HOW TO COMPLETE THIS TASK | Return the following from the records below: each line, word for word, starting with the line that contains "Calculations on YAu4Ag2" and going on through the line that contains "With PBEsol, we obtain for AgCuCdSnSe$_4$", with nothing outside that range.
[[ MATERIAL PROVIDED open ]]
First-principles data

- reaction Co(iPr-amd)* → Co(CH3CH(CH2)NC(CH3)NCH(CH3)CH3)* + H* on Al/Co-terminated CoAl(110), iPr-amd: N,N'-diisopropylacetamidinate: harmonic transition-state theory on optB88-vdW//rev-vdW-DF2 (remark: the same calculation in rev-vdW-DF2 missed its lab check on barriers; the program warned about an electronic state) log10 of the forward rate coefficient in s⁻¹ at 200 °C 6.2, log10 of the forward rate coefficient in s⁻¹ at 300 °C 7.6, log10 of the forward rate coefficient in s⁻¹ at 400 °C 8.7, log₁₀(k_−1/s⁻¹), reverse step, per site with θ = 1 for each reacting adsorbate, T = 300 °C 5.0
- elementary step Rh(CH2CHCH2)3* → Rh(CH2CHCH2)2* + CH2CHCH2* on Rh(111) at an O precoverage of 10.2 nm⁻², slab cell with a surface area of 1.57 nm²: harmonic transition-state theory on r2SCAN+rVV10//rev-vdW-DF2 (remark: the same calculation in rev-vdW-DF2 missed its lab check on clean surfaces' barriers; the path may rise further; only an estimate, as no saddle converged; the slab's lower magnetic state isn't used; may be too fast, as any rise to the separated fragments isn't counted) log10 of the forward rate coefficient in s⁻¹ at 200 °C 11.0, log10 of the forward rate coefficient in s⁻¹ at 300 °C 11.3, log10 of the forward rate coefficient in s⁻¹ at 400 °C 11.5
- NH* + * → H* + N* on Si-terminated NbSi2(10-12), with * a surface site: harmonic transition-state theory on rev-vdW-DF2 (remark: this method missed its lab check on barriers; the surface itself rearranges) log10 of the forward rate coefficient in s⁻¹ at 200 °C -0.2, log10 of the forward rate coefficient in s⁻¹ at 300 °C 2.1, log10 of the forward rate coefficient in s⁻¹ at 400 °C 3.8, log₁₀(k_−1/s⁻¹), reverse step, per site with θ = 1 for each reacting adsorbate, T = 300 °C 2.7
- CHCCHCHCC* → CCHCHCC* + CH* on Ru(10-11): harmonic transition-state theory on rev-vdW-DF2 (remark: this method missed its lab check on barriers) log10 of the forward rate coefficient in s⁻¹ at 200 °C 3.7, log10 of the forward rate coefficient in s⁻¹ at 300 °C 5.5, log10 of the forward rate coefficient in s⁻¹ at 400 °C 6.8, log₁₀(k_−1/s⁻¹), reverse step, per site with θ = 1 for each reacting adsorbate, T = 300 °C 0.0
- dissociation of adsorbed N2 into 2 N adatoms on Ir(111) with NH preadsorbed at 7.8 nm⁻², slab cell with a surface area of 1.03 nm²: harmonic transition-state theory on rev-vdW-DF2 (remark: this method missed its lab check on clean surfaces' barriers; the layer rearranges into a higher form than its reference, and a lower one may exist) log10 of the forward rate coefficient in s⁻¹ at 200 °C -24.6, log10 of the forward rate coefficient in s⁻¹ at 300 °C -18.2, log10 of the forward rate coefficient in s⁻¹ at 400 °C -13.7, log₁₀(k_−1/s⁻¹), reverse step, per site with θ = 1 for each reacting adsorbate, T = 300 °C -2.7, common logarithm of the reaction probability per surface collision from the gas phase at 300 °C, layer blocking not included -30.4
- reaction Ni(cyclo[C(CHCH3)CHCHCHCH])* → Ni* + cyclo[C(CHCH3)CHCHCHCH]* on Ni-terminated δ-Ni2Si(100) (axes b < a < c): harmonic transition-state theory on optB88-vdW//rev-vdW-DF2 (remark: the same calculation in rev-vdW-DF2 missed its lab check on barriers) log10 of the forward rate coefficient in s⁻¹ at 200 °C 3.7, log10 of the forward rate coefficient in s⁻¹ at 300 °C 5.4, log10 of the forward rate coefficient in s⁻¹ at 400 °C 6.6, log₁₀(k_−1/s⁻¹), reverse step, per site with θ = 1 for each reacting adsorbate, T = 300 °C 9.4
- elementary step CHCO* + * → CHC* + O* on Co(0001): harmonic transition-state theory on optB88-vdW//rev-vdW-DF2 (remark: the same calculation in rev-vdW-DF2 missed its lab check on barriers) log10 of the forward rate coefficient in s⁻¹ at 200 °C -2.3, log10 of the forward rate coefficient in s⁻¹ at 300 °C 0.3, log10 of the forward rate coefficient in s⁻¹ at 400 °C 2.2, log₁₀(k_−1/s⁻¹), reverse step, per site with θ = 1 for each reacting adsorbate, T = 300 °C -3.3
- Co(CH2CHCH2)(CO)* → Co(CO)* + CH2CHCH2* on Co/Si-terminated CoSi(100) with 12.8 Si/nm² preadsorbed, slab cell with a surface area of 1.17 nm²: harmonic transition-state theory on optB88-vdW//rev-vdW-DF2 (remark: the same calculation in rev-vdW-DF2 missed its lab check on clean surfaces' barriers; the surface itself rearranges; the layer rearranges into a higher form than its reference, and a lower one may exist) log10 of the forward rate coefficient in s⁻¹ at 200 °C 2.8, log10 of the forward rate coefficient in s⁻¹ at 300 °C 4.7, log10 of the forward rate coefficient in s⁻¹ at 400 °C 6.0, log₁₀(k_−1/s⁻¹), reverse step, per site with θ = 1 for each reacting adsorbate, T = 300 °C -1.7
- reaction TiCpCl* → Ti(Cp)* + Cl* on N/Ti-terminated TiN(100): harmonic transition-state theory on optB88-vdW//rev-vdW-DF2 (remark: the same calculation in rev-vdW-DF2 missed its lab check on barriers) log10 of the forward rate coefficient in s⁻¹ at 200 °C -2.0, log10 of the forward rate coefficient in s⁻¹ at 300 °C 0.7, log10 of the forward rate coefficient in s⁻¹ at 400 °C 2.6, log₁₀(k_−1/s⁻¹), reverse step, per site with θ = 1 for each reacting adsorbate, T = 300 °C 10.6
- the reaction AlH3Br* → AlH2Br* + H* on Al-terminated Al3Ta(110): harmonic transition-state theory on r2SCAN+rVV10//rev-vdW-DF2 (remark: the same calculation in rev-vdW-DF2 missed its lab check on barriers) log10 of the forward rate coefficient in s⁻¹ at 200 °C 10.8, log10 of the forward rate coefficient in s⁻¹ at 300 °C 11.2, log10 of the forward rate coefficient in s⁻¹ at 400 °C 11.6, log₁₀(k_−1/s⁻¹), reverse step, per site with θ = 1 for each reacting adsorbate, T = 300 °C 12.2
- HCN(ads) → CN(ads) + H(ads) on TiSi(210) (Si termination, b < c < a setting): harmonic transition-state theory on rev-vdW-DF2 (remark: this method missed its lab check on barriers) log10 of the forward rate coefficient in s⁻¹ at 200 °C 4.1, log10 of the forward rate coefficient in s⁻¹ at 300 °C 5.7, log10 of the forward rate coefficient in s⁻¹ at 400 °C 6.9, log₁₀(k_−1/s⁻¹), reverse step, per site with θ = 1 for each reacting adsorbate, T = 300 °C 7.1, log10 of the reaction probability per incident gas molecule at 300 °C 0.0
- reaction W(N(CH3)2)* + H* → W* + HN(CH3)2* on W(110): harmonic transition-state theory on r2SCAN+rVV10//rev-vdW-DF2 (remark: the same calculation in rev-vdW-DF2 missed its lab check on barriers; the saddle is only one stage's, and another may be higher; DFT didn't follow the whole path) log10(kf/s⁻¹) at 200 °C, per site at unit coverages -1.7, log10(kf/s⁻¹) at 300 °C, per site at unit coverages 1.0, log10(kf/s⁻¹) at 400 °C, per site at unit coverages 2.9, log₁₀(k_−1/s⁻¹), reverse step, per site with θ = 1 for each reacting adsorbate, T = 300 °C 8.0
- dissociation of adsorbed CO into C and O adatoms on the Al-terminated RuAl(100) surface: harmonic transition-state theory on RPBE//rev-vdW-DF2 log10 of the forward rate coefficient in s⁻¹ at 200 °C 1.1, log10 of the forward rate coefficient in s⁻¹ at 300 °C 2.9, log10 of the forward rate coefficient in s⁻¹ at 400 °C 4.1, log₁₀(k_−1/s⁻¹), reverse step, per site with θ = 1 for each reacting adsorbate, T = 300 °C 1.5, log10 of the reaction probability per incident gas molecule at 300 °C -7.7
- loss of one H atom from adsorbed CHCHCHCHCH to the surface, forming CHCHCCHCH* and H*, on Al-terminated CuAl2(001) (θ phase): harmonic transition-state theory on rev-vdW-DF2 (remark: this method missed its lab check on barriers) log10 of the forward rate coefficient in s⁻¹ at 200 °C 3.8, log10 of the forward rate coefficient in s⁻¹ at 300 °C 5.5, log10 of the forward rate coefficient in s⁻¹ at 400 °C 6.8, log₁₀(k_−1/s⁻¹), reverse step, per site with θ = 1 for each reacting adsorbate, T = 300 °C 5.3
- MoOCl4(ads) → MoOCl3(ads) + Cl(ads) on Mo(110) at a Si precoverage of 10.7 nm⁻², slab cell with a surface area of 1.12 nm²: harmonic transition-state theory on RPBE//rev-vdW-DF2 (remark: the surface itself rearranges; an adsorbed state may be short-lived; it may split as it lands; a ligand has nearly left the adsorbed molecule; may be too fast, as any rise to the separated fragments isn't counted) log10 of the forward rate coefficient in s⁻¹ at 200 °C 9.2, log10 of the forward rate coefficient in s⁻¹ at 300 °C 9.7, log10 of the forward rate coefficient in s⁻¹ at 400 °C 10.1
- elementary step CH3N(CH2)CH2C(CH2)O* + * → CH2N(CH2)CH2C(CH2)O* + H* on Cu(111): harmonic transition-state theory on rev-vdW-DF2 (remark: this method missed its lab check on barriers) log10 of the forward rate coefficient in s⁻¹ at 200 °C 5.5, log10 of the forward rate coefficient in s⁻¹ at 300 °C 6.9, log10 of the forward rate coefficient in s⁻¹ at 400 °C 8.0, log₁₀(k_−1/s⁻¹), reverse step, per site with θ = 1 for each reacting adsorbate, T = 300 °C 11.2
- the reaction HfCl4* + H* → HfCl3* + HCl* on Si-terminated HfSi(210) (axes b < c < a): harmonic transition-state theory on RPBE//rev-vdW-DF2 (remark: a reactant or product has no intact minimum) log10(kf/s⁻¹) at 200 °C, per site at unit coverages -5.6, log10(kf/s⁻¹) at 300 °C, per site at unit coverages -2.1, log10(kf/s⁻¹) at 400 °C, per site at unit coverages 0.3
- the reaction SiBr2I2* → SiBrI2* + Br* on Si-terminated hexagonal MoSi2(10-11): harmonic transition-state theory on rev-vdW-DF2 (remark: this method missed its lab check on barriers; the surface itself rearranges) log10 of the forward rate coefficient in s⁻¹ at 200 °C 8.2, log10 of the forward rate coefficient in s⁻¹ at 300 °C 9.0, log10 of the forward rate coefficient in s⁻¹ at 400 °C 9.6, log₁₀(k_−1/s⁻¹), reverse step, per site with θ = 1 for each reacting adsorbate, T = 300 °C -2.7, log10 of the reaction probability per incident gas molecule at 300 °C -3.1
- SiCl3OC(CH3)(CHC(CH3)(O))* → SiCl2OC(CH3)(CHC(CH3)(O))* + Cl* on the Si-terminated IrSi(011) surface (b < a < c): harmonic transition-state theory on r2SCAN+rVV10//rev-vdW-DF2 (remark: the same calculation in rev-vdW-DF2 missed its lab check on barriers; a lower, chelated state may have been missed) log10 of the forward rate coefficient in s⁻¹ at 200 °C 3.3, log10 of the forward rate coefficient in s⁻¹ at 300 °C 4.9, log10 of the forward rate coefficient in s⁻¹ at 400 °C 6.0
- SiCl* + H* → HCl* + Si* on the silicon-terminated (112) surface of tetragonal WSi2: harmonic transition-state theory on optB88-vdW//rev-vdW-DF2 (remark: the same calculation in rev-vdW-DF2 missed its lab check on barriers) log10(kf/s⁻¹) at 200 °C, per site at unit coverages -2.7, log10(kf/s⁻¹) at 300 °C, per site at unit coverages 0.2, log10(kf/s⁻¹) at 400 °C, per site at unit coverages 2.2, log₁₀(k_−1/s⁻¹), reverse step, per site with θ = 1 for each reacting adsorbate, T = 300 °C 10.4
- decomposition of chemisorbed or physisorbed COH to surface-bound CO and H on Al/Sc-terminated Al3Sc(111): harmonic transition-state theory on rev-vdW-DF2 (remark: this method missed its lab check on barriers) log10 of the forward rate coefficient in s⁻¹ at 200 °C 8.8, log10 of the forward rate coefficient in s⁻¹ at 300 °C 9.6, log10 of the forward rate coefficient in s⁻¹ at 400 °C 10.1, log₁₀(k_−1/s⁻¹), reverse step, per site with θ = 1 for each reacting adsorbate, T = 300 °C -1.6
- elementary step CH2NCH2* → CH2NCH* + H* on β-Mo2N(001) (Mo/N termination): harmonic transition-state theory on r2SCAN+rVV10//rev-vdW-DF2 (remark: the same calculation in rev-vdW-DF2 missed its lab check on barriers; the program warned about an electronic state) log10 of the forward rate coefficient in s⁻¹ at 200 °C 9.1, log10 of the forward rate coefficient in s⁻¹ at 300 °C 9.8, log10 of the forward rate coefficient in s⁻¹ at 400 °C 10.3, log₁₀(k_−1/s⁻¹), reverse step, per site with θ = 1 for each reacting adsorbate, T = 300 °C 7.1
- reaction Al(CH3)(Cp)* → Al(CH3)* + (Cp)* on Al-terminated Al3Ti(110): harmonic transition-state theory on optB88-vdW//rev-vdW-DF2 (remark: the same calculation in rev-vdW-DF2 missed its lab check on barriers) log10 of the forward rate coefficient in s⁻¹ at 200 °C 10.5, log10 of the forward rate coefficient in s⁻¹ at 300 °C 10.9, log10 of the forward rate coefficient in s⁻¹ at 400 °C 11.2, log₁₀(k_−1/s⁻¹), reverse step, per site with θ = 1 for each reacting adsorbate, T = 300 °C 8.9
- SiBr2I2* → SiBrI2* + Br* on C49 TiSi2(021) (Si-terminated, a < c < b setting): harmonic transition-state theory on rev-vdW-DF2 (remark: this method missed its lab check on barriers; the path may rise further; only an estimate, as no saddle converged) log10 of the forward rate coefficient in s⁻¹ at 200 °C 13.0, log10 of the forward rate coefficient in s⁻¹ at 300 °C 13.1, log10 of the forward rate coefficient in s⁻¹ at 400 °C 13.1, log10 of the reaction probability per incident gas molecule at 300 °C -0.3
[[ MATERIAL PROVIDED closed ]]
[[ MATERIAL PROVIDED open ]]
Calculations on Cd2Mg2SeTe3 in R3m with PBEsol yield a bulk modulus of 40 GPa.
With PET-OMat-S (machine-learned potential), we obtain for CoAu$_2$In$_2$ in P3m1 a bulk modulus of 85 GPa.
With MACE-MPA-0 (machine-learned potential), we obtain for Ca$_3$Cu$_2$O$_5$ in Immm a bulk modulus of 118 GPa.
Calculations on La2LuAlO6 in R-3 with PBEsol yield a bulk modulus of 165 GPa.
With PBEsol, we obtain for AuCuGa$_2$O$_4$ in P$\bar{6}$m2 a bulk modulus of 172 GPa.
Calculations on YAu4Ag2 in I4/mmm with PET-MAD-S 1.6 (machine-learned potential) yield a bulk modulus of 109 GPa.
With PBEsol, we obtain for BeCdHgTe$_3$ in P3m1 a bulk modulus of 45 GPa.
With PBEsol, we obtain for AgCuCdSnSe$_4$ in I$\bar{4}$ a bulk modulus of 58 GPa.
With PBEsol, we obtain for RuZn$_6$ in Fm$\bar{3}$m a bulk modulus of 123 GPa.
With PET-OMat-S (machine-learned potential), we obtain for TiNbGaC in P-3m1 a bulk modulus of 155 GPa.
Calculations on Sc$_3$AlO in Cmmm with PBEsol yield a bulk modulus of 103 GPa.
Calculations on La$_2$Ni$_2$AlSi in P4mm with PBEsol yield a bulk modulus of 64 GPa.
[[ MATERIAL PROVIDED closed ]]
SOLUTION TO THIS PROBLEM |
Calculations on YAu4Ag2 in I4/mmm with PET-MAD-S 1.6 (machine-learned potential) yield a bulk modulus of 109 GPa.
With PBEsol, we obtain for BeCdHgTe$_3$ in P3m1 a bulk modulus of 45 GPa.
With PBEsol, we obtain for AgCuCdSnSe$_4$ in I$\bar{4}$ a bulk modulus of 58 GPa.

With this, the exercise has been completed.